**WORK ITEM**
Give back only the lines from the one with "MnV2O7 (Pa-3); r2SCAN+U;" through the last line of the data, exactly as they appear.
SUPPLIED DATA Start Marker
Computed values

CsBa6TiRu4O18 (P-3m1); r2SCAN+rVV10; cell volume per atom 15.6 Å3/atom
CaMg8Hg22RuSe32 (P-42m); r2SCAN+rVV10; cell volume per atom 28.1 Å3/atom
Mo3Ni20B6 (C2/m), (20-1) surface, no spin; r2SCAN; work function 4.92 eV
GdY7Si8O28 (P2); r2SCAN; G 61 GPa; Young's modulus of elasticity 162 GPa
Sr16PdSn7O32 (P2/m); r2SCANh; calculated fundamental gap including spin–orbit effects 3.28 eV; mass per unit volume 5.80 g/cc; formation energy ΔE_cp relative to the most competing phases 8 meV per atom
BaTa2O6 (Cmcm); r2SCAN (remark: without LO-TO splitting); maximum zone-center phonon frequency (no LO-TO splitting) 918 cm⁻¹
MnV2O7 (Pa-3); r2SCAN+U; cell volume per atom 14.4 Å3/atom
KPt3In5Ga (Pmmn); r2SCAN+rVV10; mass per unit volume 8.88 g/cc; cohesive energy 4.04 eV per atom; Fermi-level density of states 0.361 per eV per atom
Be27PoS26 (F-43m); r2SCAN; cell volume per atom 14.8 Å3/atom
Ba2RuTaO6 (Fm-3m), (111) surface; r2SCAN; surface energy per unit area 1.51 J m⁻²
SUPPLIED DATA End Marker
**SOLUTION FOR THIS PROBLEM**
MnV2O7 (Pa-3); r2SCAN+U; cell volume per atom 14.4 Å3/atom
KPt3In5Ga (Pmmn); r2SCAN+rVV10; mass per unit volume 8.88 g/cc; cohesive energy 4.04 eV per atom; Fermi-level density of states 0.361 per eV per atom
Be27PoS26 (F-43m); r2SCAN; cell volume per atom 14.8 Å3/atom
Ba2RuTaO6 (Fm-3m), (111) surface; r2SCAN; surface energy per unit area 1.51 J m⁻²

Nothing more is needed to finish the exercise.